• **EXERCISE**
From the entries below, output the line with "Q: What does DFT (r2SCAN) give for triclinic" and each following line up to and including the line with "Q: What does DFT (r2SCAN) give for tetragonal", exactly as written.

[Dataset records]

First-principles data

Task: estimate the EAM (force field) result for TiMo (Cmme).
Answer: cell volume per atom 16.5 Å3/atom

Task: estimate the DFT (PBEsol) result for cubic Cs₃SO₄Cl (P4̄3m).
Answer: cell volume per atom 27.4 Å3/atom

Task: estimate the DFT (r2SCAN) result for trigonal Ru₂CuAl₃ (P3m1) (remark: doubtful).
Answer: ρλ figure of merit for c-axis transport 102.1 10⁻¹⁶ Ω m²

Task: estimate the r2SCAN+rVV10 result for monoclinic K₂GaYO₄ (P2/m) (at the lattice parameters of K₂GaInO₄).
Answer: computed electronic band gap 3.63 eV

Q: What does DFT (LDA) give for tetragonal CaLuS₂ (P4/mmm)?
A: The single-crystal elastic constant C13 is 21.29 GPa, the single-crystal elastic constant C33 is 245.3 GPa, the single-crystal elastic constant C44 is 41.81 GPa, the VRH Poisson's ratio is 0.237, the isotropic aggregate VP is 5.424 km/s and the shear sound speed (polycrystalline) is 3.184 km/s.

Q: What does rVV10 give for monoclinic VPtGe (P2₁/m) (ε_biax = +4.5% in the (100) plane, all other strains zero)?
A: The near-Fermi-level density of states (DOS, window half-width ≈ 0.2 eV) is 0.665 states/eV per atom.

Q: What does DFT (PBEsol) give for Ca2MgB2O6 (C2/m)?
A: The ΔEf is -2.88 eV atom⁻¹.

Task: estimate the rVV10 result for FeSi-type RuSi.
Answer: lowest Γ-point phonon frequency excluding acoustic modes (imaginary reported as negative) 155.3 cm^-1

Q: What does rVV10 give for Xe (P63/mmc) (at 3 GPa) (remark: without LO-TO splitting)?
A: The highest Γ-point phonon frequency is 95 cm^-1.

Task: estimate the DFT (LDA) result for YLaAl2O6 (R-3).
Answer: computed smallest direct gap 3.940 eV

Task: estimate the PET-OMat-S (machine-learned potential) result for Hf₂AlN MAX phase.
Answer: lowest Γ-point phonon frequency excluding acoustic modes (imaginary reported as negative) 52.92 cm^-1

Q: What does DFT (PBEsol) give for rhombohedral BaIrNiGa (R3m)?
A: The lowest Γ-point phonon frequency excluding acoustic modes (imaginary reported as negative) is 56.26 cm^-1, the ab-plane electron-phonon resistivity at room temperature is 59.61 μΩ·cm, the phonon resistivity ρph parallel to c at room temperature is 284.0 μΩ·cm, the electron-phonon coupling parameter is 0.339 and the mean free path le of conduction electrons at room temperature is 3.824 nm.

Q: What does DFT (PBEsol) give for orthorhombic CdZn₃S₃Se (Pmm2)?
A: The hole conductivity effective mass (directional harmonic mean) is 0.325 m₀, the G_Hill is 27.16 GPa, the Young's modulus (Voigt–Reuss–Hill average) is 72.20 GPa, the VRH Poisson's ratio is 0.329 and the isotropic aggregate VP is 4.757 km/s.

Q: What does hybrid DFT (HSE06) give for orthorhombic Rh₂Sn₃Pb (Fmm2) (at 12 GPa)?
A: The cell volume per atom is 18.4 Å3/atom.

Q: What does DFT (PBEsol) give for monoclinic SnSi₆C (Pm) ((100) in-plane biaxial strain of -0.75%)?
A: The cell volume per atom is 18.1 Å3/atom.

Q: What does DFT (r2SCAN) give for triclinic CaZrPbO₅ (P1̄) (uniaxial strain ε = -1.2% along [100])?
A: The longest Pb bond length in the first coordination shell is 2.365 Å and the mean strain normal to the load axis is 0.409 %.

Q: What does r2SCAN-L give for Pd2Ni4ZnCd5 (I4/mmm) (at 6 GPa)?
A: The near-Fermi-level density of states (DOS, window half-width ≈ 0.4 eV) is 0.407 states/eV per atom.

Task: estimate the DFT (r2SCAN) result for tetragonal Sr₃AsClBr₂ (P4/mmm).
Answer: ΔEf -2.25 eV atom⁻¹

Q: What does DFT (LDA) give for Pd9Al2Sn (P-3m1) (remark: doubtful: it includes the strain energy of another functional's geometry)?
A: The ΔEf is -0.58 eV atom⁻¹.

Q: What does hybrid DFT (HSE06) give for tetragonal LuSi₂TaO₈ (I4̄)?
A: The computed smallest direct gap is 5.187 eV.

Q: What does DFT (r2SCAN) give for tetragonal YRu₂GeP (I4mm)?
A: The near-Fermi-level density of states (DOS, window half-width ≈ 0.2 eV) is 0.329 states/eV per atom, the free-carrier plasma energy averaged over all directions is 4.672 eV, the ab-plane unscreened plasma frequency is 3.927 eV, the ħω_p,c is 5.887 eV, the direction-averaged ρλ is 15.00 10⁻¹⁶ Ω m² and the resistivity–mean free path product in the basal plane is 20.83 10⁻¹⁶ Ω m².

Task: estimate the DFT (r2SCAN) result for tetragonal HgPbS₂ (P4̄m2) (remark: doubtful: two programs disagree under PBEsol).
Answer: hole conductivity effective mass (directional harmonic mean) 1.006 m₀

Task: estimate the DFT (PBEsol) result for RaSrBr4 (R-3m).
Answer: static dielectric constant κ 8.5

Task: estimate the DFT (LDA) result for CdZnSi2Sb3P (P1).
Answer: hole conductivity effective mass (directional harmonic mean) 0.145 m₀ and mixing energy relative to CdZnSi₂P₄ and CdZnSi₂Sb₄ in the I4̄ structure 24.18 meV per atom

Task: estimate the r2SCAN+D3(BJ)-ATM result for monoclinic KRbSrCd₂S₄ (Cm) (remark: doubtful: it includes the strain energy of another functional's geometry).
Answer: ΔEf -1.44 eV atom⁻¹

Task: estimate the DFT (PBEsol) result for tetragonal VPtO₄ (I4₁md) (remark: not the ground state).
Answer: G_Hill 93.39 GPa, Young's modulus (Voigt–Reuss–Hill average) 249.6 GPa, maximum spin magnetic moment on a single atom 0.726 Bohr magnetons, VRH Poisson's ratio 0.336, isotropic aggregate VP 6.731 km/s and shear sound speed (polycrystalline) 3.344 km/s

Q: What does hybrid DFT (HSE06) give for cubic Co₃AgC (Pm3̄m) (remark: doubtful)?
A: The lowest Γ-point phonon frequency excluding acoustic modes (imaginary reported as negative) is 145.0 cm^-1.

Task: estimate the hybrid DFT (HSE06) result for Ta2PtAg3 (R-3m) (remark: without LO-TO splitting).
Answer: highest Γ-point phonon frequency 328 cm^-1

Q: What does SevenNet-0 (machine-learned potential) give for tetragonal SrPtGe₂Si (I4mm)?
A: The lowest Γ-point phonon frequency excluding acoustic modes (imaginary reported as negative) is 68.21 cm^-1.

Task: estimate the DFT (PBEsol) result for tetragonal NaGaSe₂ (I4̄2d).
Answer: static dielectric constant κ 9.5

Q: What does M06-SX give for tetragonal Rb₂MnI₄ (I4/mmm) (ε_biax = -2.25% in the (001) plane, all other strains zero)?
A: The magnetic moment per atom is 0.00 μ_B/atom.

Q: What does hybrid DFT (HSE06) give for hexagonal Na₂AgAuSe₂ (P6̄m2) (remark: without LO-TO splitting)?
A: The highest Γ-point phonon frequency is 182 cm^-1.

• **EXPECTED ANSWER**
Q: What does DFT (r2SCAN) give for triclinic CaZrPbO₅ (P1̄) (uniaxial strain ε = -1.2% along [100])?
A: The longest Pb bond length in the first coordination shell is 2.365 Å and the mean strain normal to the load axis is 0.409 %.

Q: What does r2SCAN-L give for Pd2Ni4ZnCd5 (I4/mmm) (at 6 GPa)?
A: The near-Fermi-level density of states (DOS, window half-width ≈ 0.4 eV) is 0.407 states/eV per atom.

Task: estimate the DFT (r2SCAN) result for tetragonal Sr₃AsClBr₂ (P4/mmm).
Answer: ΔEf -2.25 eV atom⁻¹

Q: What does DFT (LDA) give for Pd9Al2Sn (P-3m1) (remark: doubtful: it includes the strain energy of another functional's geometry)?
A: The ΔEf is -0.58 eV atom⁻¹.

Q: What does hybrid DFT (HSE06) give for tetragonal LuSi₂TaO₈ (I4̄)?
A: The computed smallest direct gap is 5.187 eV.

Q: What does DFT (r2SCAN) give for tetragonal YRu₂GeP (I4mm)?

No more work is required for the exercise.